#### Exercise directions:
The response must consist of the lines below from the one with "Calculations on a (010)-oriented" through the one with "Calculations on the (10-10)", exactly as they appear and with both ends kept.

#### Records from a data source:
Simulation summary

Calculations on the (010) surface of CdHg4SSe4 [Imm2] (8.6 Å film) with r2SCAN yield an average distance from each atom to its closest neighbor of 2.571 Å, a z_max − z_min of the slab's atomic positions of 7.153 Å and a shortest interatomic distance d_min of 2.484 Å.
Calculations on the (010) surface of Pb3SeTe2 [C2/c] (13.4 Å film) with r2SCAN yield an average distance from each atom to its closest neighbor of 2.981 Å, a z_max − z_min of the slab's atomic positions of 11.86 Å and a shortest interatomic distance d_min of 2.879 Å.
Calculations on a (010)-oriented surface of CuSnSbSe₃ [P2₁/m, monoclinic] (slab thickness = 4.0 Å) with PBEsol yield an average distance from each atom to its closest neighbor of 2.490 Å, a z_max − z_min of the slab's atomic positions of 2.398 Å and a shortest interatomic distance d_min of 2.327 Å.
Calculations on a (110)-oriented surface of Ti₂FeIr [P4/mmm, tetragonal] (slab thickness = 6.3 Å) with PBEsol yield an average distance from each atom to its closest neighbor of 2.517 Å, a z_max − z_min of the slab's atomic positions of 4.342 Å and a shortest interatomic distance d_min of 2.376 Å.
Calculations on the (10-10) surface of UIrAl [P-62m] (5.9 Å film) with PBEsol yield an average distance from each atom to its closest neighbor of 2.624 Å, a z_max − z_min of the slab's atomic positions of 4.690 Å and a shortest interatomic distance d_min of 2.519 Å.
Calculations on a (100)-oriented surface of Ni₅Ga₂Si [I4/mmm, tetragonal] (slab thickness = 5.4 Å) with r2SCAN yield an average distance from each atom to its closest neighbor of 2.390 Å, a z_max − z_min of the slab's atomic positions of 4.197 Å and a shortest interatomic distance d_min of 2.310 Å.
With r2SCAN, we obtain for the (100) surface of ZrCuSiP [P4/nmm] (3.6 Å film) an average distance from each atom to its closest neighbor of 2.371 Å, a z_max − z_min of the slab's atomic positions of 2.703 Å and a shortest interatomic distance d_min of 2.277 Å.
With r2SCAN, we obtain for a (100)-oriented surface of Mg₂ZnN₂ [I4/mmm, tetragonal] (slab thickness = 4.7 Å) an average distance from each atom to its closest neighbor of 1.894 Å, a z_max − z_min of the slab's atomic positions of 3.861 Å and a shortest interatomic distance d_min of 1.806 Å.
Calculations on a thin film exposing the (112̄0) face of BaPdAs (t ≈ 9 Å, outermost Pd atoms replaced with Pt) with PBEsol yield an average distance from each atom to its closest neighbor of 2.695 Å, a vertical distance between the top and bottom atoms of 6.700 Å and a distance from a substituted site to the nearest host atom in the film of 2.399 Å.
Calculations on a nanosheet of Ge₄SSe₂Te [Pm, monoclinic] (3-layer) with r2SCAN+rVV10 yield an average distance from each atom to its closest neighbor of 2.525 Å, a vertical distance between the top and bottom atoms of 13.85 Å and a mean layer spacing of 5.553 Å.
With r2SCAN, we obtain for a (010)-oriented surface of MgNi₂As [Cmcm, orthorhombic] (slab thickness = 4.8 Å) an average distance from each atom to its closest neighbor of 2.369 Å, a z_max − z_min of the slab's atomic positions of 3.323 Å and a shortest interatomic distance d_min of 2.264 Å.
Calculations on a (112̄0)-oriented surface of InSnSb [P6₃mc, hexagonal] (slab thickness = 4.2 Å) with PBEsol yield an average distance from each atom to its closest neighbor of 2.900 Å, a z_max − z_min of the slab's atomic positions of 2.648 Å and a shortest interatomic distance d_min of 2.864 Å.
With HSE06, we obtain for a (010)-oriented surface of double perovskite In₂MnNiO₆ (slab thickness = 10.6 Å) an average distance from each atom to its closest neighbor of 1.935 Å, a z_max − z_min of the slab's atomic positions of 9.955 Å and a shortest interatomic distance d_min of 1.773 Å.
With r2SCAN, we obtain for a (101̄0)-oriented surface of Sc₂Zn₃Al [P6₃/mmc, hexagonal] (slab thickness = 4.5 Å) an average distance from each atom to its closest neighbor of 2.701 Å, a z_max − z_min of the slab's atomic positions of 3.422 Å and a shortest interatomic distance d_min of 2.477 Å.
Calculations on a (101̄0)-oriented surface of PdNi₅ [P6̄2m, hexagonal] (slab thickness = 11.3 Å) with PBEsol yield an average distance from each atom to its closest neighbor of 2.416 Å, a z_max − z_min of the slab's atomic positions of 9.837 Å and a shortest interatomic distance d_min of 2.337 Å.
With r2SCAN, we obtain for the (100) surface of SrZnBiSb [I4/mmm] (9.0 Å film) an average distance from each atom to its closest neighbor of 2.935 Å, a z_max − z_min of the slab's atomic positions of 7.832 Å and a shortest interatomic distance d_min of 2.612 Å.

#### Solution for this task:
Calculations on a (010)-oriented surface of CuSnSbSe₃ [P2₁/m, monoclinic] (slab thickness = 4.0 Å) with PBEsol yield an average distance from each atom to its closest neighbor of 2.490 Å, a z_max − z_min of the slab's atomic positions of 2.398 Å and a shortest interatomic distance d_min of 2.327 Å.
Calculations on a (110)-oriented surface of Ti₂FeIr [P4/mmm, tetragonal] (slab thickness = 6.3 Å) with PBEsol yield an average distance from each atom to its closest neighbor of 2.517 Å, a z_max − z_min of the slab's atomic positions of 4.342 Å and a shortest interatomic distance d_min of 2.376 Å.
Calculations on the (10-10) surface of UIrAl [P-62m] (5.9 Å film) with PBEsol yield an average distance from each atom to its closest neighbor of 2.624 Å, a z_max − z_min of the slab's atomic positions of 4.690 Å and a shortest interatomic distance d_min of 2.519 Å.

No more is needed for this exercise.